### TASK
Look through the data below for the line with "Estimates, from a fitted model" and the line with "zinc rhodium phosphide", then output those two and all lines in between, exactly as written.

### PROVIDED DATA
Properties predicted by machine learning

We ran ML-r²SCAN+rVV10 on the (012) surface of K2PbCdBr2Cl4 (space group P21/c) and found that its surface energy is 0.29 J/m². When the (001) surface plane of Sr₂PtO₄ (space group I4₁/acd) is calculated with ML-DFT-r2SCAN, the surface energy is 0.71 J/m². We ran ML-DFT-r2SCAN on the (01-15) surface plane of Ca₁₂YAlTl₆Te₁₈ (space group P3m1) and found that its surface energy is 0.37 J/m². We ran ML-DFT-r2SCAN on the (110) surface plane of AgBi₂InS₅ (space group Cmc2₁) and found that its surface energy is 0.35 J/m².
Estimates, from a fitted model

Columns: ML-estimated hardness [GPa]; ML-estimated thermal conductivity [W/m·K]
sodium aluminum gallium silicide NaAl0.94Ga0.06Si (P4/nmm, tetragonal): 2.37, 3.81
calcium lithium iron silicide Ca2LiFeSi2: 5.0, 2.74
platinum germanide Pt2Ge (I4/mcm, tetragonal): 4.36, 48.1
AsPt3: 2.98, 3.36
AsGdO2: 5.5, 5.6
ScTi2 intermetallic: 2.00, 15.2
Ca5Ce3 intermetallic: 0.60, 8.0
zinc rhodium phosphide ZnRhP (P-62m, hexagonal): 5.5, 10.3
--
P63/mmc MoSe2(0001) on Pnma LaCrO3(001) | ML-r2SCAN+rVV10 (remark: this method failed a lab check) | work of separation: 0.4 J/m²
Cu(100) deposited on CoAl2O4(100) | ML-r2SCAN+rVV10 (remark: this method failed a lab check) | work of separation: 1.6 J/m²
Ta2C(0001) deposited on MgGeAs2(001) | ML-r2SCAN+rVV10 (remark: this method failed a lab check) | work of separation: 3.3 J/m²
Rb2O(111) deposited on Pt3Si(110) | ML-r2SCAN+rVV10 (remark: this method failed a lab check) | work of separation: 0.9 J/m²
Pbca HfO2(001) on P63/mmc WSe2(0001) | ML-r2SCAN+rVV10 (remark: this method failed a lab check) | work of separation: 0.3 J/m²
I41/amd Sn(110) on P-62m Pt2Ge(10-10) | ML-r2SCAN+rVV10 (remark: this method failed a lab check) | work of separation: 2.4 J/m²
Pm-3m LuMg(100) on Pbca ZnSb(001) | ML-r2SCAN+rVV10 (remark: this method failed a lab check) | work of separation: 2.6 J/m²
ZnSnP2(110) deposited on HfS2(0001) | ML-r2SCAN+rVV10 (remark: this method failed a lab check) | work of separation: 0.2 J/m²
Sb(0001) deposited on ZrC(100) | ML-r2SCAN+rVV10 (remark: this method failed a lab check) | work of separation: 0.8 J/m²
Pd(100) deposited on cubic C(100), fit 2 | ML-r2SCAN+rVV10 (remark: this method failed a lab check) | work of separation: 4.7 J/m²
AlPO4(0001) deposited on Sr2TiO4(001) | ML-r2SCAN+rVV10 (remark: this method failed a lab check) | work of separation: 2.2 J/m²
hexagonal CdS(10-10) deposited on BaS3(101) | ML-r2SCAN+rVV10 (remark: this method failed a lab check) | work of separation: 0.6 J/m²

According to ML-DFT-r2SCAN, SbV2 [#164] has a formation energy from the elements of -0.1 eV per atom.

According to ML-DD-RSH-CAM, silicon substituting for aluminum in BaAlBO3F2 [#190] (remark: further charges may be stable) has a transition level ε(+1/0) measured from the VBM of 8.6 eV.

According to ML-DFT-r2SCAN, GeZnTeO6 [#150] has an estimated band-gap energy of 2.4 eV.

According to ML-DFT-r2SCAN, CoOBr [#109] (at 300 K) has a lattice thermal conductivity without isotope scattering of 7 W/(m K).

### ANSWER TO THIS PROBLEM
Estimates, from a fitted model

Columns: ML-estimated hardness [GPa]; ML-estimated thermal conductivity [W/m·K]
sodium aluminum gallium silicide NaAl0.94Ga0.06Si (P4/nmm, tetragonal): 2.37, 3.81
calcium lithium iron silicide Ca2LiFeSi2: 5.0, 2.74
platinum germanide Pt2Ge (I4/mcm, tetragonal): 4.36, 48.1
AsPt3: 2.98, 3.36
AsGdO2: 5.5, 5.6
ScTi2 intermetallic: 2.00, 15.2
Ca5Ce3 intermetallic: 0.60, 8.0
zinc rhodium phosphide ZnRhP (P-62m, hexagonal): 5.5, 10.3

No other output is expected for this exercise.